__TASK STATEMENT__: Given the records below, pull every line with the word "dissolution" into the answer.

Collected data entries:
Computed values

Ir on Rh(111) / VASP (RPBE) / d-band centre position Ed: -2.04 eV / lowest exchange energy Eex with the second layer: -0.01 eV / offset of OH above the linear scaling relation: 0.10 eV / ORR overpotential: 0.915 V / η_HER: 0.17 V
Pt3Ag/Ir(111) at −0.3% strain, 180 °C / VASP (RPBE) / d-band centre position Ed: -2.35 eV / lowest exchange energy Eex with the second layer: 0.90 eV / wavenumber of the C–O stretching vibration of CO adsorbed atop: 2060 cm^-1 / θ(CO): 0.14 ML
Au/Ag/Pd(111) under +1.5% strain / VASP (RPBE) / d-band centre position Ed: -3.44 eV / lowest exchange energy Eex with the second layer: 0.07 eV / ORR overpotential: 0.864 V / dissolution potential (E_diss): 1.58 V
Pd/Pt(111) (ε = −2%, T = 150 °C) / our DFT code (PBE) / d-band centre position Ed: -1.95 eV / lowest exchange energy Eex with the second layer: -0.08 eV / ΔE_ads(CO): -1.74 eV / metal–CO stretching frequency for on-top CO: 458 cm^-1
Rh(111) at +2% strain / RPBE / d-band centre position Ed: -1.69 eV / lowest exchange energy Eex with the second layer: 0.00 eV / dissolution potential (E_diss): 0.75 V
Cu on Rh(111) / our DFT code (PBE) / d-band centre position Ed: -2.14 eV / lowest exchange energy Eex with the second layer: 0.37 eV / ORR overpotential: 1.69 V / η_HER: 0.13 V
Rh/Ir/Ru(0001) at −0.2% strain, 190 °C / VASP (RPBE) / d-band centre position Ed: -1.72 eV / lowest exchange energy Eex with the second layer: 0.09 eV / ΔE_ads(CO): -1.70 eV / wavenumber of the C–O stretching vibration of CO adsorbed atop: 2042 cm^-1
Pd3Au/Ir(111) / VASP (RPBE) / d-band centre position Ed: -2.02 eV / lowest exchange energy Eex with the second layer: 0.99 eV / offset of OH above the linear scaling relation: 0.12 eV / ORR overpotential: 0.579 V
Pt/Rh(111) (ε = +2%, T = 100 °C) / VASP (RPBE) / d-band centre position Ed: -2.25 eV / lowest exchange energy Eex with the second layer: 0.29 eV / metal–CO stretching frequency for on-top CO: 472 cm^-1 / desorption temp.: 321 K / θ(CO): 0.25 ML
−2% strained Pt/Re/Ru(0001) at 170 °C / VASP (RPBE) / d-band centre position Ed: -2.84 eV / lowest exchange energy Eex with the second layer: 0.86 eV / ΔE_ads(CO): -0.936 eV / metal–CO stretching frequency for on-top CO: 473 cm^-1 / wavenumber of the C–O stretching vibration of CO adsorbed atop: 2068 cm^-1
+2% strained Pt/Rh/Ir(111) at 150 °C / our DFT code (PBE) / d-band centre position Ed: -2.44 eV / lowest exchange energy Eex with the second layer: 0.42 eV / metal–CO stretching frequency for on-top CO: 482 cm^-1 / desorption temp.: 400 K / θ(CO): 0.51 ML
Pt/Ru(0001) / VASP (RPBE) / d-band centre position Ed: -2.45 eV / lowest exchange energy Eex with the second layer: 0.61 eV / offset of OH above the linear scaling relation: 0.03 eV / ORR overpotential: 0.597 V / η_HER: 0.00 V
Pt3In/Re/Rh(111) (ε = +2%, T = 50 °C) / RPBE / d-band centre position Ed: -2.73 eV / lowest exchange energy Eex with the second layer: 1.23 eV / ΔE_ads(CO): -0.737 eV
Pt3Rh/Pd(111) (ε = −1%) / RPBE / d-band centre position Ed: -2.07 eV / lowest exchange energy Eex with the second layer: -0.32 eV / offset of OH above the linear scaling relation: 0.15 eV
Pd3Au/Pd(111) (ε = −0.2%, T = 60 °C) / VASP (RPBE) / d-band centre position Ed: -1.53 eV / lowest exchange energy Eex with the second layer: 0.37 eV / ΔE_ads(CO): -1.59 eV / θ(CO): 0.50 ML
Pd/Ir(111) (ε = −0.8%) / VASP (RPBE) / d-band centre position Ed: -2.05 eV / lowest exchange energy Eex with the second layer: 0.57 eV / offset of OH above the linear scaling relation: 0.06 eV / ORR overpotential: 0.674 V
Pd/Au(111) with an interlayer of Pt (150 °C) / our DFT code (PBE) / d-band centre position Ed: -1.68 eV / lowest exchange energy Eex with the second layer: -0.07 eV / metal–CO stretching frequency for on-top CO: 482 cm^-1 / wavenumber of the C–O stretching vibration of CO adsorbed atop: 2054 cm^-1
Au/Ir(111) (ε = +1%) / RPBE / d-band centre position Ed: -3.69 eV / lowest exchange energy Eex with the second layer: 1.53 eV / dissolution potential (E_diss): 1.60 V
Au-terminated Au/Rh bilayer supported on Pd(111) / VASP (RPBE) / d-band centre position Ed: -3.36 eV / lowest exchange energy Eex with the second layer: 0.38 eV / offset of OH above the linear scaling relation: 0.14 eV / ORR overpotential: 0.930 V
Os(0001)-supported Os3Ge at a temperature of 285 °C / RPBE / d-band centre position Ed: -1.63 eV / lowest exchange energy Eex with the second layer: 1.94 eV / ΔE_ads(CO): -1.67 eV
Ru3Sn/Ru(0001) (ε = −2%, T = 200 °C) / our DFT code (PBE) / d-band centre position Ed: -1.65 eV / lowest exchange energy Eex with the second layer: 2.66 eV / ΔE_ads(CO): -1.57 eV / θ(CO): 0.48 ML
Pt/Os(0001) (ε = −1%, T = 285 °C) / VASP (RPBE) / d-band centre position Ed: -2.56 eV / lowest exchange energy Eex with the second layer: 0.79 eV / ΔE_ads(CO): -1.14 eV / metal–CO stretching frequency for on-top CO: 480 cm^-1
Pt/Ir(111) (ε = −2%, T = 285 °C) / RPBE / d-band centre position Ed: -2.77 eV / lowest exchange energy Eex with the second layer: 0.61 eV / ΔE_ads(CO): -0.870 eV
Au3Pd/Ir(111) (ε = +1%, T = 150 °C) / our DFT code (PBE) / d-band centre position Ed: -3.61 eV / lowest exchange energy Eex with the second layer: 0.84 eV / ΔE_ads(CO): -1.07 eV / metal–CO stretching frequency for on-top CO: 414 cm^-1 / θ(CO): 0.22 ML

__WORKED SOLUTION__:
Au/Ag/Pd(111) under +1.5% strain / VASP (RPBE) / d-band centre position Ed: -3.44 eV / lowest exchange energy Eex with the second layer: 0.07 eV / ORR overpotential: 0.864 V / dissolution potential (E_diss): 1.58 V
Rh(111) at +2% strain / RPBE / d-band centre position Ed: -1.69 eV / lowest exchange energy Eex with the second layer: 0.00 eV / dissolution potential (E_diss): 0.75 V
Au/Ir(111) (ε = +1%) / RPBE / d-band centre position Ed: -3.69 eV / lowest exchange energy Eex with the second layer: 1.53 eV / dissolution potential (E_diss): 1.60 V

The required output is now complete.